(Problem statement) Beginning with the line that holds "W 5.371 4.604 9.762" in the data below, give again every line through the one that holds "B 4.296 8.571 14.258", exactly as written.

....

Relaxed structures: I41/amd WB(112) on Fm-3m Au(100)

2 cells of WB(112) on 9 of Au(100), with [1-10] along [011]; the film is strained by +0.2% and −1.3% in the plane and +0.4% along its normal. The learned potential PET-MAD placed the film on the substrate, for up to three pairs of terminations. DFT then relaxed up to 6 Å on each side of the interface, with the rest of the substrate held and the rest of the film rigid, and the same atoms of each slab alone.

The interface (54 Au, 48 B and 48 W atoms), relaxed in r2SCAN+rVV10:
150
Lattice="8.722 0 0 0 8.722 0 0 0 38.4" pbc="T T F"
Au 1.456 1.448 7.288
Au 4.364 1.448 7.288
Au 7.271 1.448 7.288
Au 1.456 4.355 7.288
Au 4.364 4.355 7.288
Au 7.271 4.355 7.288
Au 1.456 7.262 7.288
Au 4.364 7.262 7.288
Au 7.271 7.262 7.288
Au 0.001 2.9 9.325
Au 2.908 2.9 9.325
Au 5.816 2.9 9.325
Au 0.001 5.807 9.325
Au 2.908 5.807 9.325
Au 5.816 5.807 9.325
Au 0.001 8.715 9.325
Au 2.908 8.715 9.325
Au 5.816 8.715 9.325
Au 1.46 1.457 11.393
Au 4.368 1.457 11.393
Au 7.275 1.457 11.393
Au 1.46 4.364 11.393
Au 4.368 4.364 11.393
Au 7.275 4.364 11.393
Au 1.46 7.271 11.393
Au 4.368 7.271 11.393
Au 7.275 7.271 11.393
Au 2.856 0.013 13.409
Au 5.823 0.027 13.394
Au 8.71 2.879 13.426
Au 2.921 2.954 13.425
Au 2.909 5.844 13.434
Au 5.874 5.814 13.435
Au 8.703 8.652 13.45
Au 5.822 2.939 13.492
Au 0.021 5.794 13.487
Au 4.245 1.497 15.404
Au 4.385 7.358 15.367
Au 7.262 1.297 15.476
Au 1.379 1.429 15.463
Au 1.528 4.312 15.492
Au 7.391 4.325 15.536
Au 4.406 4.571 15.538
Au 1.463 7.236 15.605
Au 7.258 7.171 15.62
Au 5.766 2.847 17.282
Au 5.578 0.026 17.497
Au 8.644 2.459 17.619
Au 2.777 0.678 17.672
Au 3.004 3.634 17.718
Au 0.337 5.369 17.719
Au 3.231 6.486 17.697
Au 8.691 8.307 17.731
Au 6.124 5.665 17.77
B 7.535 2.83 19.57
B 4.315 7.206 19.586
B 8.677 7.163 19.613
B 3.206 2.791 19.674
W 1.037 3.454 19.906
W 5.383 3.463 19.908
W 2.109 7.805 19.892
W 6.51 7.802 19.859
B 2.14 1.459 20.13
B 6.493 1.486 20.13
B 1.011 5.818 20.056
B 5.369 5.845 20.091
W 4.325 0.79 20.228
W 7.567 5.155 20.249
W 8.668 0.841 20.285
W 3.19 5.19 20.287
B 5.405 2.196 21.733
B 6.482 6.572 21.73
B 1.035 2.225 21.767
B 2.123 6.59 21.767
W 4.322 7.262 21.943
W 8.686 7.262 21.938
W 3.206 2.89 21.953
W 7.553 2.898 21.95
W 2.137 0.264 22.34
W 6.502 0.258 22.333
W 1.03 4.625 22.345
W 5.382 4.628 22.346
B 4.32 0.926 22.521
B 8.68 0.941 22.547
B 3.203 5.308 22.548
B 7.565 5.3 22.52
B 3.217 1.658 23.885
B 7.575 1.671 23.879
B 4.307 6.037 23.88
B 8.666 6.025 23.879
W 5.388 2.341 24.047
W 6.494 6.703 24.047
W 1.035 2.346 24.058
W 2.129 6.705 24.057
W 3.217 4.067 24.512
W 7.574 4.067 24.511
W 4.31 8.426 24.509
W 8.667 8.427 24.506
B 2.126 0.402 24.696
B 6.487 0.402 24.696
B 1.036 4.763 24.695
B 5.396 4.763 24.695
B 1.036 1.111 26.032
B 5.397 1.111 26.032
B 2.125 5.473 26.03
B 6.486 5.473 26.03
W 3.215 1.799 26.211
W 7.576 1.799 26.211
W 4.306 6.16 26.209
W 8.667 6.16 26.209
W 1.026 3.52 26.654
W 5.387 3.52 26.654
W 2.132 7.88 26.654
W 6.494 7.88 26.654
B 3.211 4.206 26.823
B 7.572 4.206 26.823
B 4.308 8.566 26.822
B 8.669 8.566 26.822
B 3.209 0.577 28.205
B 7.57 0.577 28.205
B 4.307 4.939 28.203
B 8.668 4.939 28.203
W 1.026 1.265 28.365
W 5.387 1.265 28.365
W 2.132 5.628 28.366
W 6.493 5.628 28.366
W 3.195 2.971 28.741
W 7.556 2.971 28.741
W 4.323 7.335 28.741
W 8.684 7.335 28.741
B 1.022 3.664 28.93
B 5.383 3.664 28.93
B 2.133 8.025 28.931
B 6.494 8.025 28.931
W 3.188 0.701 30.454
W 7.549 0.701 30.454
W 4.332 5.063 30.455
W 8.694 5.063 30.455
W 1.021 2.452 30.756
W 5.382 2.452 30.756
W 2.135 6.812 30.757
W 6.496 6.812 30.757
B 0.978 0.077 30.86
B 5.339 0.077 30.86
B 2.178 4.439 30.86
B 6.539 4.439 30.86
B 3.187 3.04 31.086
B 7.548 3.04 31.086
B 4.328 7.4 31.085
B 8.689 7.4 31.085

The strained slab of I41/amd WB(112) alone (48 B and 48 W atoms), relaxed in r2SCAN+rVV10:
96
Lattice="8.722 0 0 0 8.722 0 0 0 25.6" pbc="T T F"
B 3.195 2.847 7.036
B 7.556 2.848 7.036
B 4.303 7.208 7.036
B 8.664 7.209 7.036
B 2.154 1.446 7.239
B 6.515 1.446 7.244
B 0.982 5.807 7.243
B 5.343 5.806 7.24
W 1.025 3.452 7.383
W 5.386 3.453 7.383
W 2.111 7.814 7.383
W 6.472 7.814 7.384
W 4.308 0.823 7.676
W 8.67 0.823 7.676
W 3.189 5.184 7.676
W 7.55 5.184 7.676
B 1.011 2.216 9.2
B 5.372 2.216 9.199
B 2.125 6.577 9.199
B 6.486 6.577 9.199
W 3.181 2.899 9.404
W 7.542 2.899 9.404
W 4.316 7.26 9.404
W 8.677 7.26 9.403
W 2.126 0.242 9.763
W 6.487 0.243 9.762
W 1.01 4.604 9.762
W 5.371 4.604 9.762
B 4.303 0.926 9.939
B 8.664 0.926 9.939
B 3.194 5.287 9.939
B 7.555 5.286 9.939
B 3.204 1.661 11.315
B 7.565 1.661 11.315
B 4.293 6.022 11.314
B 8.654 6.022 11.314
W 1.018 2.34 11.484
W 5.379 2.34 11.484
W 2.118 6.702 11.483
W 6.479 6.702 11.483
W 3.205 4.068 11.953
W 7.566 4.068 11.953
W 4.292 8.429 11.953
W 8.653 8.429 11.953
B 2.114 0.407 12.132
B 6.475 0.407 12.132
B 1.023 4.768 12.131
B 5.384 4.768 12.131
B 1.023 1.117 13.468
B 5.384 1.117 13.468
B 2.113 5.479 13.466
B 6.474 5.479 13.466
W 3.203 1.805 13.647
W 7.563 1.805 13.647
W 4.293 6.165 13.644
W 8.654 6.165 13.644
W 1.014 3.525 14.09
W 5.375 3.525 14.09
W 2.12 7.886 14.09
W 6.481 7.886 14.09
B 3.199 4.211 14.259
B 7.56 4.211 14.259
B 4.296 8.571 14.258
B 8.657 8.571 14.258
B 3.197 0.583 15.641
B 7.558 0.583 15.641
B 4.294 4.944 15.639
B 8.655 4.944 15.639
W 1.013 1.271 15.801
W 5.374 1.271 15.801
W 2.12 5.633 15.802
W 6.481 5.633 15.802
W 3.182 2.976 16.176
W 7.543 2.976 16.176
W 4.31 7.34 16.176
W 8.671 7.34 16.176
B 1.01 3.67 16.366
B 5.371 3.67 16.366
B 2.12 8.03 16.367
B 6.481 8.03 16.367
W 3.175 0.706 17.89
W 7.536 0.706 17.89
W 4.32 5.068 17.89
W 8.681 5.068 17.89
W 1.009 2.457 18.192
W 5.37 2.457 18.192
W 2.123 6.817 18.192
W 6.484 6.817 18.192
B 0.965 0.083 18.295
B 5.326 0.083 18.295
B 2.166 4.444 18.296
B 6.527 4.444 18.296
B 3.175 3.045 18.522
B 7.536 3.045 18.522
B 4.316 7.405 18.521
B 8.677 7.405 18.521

....

(Output of the task)
W 5.371 4.604 9.762
B 4.303 0.926 9.939
B 8.664 0.926 9.939
B 3.194 5.287 9.939
B 7.555 5.286 9.939
B 3.204 1.661 11.315
B 7.565 1.661 11.315
B 4.293 6.022 11.314
B 8.654 6.022 11.314
W 1.018 2.34 11.484
W 5.379 2.34 11.484
W 2.118 6.702 11.483
W 6.479 6.702 11.483
W 3.205 4.068 11.953
W 7.566 4.068 11.953
W 4.292 8.429 11.953
W 8.653 8.429 11.953
B 2.114 0.407 12.132
B 6.475 0.407 12.132
B 1.023 4.768 12.131
B 5.384 4.768 12.131
B 1.023 1.117 13.468
B 5.384 1.117 13.468
B 2.113 5.479 13.466
B 6.474 5.479 13.466
W 3.203 1.805 13.647
W 7.563 1.805 13.647
W 4.293 6.165 13.644
W 8.654 6.165 13.644
W 1.014 3.525 14.09
W 5.375 3.525 14.09
W 2.12 7.886 14.09
W 6.481 7.886 14.09
B 3.199 4.211 14.259
B 7.56 4.211 14.259
B 4.296 8.571 14.258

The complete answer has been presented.